* [What is required]
From the line with "α-tin monoxide (+1.2%" to the line with "Within PET-OMat-S (machine-learned", retype every line exactly, including those two, and leave out the rest of the data below.

* [Dataset content]
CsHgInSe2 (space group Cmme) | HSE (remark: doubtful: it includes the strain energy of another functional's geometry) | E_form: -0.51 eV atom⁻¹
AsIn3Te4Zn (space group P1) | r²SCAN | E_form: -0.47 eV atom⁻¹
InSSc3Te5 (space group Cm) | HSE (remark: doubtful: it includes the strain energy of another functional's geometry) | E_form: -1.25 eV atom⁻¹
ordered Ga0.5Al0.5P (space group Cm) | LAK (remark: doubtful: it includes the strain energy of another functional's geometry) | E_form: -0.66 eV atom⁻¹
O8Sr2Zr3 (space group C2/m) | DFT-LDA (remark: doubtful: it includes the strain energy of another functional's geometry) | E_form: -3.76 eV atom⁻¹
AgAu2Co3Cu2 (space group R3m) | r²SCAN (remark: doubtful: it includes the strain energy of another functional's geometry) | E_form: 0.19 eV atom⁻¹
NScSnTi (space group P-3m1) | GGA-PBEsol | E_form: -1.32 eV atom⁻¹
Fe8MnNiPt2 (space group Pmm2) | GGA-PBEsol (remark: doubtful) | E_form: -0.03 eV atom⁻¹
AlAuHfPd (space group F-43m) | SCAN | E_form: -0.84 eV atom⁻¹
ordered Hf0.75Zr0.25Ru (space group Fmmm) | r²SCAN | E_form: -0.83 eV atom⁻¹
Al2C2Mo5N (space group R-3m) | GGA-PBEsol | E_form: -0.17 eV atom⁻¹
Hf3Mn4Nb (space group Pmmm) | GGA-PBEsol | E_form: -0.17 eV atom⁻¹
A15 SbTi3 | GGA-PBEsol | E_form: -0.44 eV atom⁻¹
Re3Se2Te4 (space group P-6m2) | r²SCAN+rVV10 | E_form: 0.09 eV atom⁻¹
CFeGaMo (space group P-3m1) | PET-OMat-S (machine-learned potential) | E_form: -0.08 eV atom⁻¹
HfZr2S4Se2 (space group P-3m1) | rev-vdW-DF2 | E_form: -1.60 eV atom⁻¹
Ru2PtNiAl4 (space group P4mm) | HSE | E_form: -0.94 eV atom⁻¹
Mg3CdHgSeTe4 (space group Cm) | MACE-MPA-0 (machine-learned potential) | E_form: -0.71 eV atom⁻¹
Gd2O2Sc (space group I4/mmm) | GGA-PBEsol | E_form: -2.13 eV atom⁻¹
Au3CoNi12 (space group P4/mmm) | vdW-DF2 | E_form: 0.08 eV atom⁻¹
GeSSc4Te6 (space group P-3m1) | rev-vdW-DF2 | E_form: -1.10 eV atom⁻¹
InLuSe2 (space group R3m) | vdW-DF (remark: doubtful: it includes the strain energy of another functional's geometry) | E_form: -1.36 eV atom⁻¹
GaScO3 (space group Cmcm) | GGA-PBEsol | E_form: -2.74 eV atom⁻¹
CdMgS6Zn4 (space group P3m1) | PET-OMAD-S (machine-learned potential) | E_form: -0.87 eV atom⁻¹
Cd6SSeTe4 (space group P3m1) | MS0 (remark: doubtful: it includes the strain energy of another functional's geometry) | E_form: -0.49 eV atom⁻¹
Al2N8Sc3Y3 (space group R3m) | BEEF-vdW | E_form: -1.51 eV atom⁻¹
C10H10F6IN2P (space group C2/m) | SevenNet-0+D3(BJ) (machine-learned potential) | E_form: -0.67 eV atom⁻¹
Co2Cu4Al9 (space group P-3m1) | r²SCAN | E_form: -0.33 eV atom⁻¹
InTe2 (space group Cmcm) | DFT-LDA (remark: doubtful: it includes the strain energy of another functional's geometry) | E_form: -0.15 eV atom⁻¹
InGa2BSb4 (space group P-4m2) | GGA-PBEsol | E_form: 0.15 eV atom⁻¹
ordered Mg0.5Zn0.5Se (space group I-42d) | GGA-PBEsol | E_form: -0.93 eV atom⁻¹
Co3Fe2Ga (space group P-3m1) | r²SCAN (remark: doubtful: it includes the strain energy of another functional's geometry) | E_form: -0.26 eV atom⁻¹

...

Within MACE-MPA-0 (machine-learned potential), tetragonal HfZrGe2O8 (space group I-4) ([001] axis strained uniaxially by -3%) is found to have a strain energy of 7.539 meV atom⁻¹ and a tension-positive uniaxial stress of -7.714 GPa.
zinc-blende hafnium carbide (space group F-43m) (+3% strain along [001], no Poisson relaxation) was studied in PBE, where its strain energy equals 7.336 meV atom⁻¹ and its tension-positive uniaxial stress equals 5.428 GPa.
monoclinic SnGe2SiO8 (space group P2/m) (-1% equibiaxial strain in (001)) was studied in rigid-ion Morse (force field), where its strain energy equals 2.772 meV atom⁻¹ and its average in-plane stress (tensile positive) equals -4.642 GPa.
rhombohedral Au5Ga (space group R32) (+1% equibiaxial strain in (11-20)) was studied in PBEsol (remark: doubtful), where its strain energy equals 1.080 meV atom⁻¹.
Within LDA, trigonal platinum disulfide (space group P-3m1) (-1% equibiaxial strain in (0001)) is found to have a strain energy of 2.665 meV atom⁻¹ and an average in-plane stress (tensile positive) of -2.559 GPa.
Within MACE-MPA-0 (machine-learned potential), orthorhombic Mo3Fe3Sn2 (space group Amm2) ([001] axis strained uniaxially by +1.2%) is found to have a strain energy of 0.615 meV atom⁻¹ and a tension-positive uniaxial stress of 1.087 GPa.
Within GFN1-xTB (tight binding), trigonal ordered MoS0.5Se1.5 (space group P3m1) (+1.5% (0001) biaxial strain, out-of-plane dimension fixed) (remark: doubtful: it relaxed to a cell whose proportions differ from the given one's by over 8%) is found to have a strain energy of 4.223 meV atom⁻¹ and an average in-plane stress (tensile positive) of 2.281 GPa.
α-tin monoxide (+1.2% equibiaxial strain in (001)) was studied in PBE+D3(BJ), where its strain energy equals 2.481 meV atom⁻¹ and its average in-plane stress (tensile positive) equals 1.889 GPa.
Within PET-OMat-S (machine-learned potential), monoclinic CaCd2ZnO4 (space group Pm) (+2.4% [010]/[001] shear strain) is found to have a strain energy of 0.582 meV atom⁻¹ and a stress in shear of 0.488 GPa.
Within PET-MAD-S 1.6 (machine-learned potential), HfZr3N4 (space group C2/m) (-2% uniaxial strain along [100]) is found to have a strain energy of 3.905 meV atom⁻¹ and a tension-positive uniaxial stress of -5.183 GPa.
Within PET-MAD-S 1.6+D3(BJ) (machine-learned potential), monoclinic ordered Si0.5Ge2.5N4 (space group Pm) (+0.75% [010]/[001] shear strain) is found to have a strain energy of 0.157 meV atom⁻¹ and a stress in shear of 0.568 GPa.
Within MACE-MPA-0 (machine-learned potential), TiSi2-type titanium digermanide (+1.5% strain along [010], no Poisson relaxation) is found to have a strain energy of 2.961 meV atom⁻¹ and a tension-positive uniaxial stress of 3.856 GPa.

* [Written answer]
α-tin monoxide (+1.2% equibiaxial strain in (001)) was studied in PBE+D3(BJ), where its strain energy equals 2.481 meV atom⁻¹ and its average in-plane stress (tensile positive) equals 1.889 GPa.
Within PET-OMat-S (machine-learned potential), monoclinic CaCd2ZnO4 (space group Pm) (+2.4% [010]/[001] shear strain) is found to have a strain energy of 0.582 meV atom⁻¹ and a stress in shear of 0.488 GPa.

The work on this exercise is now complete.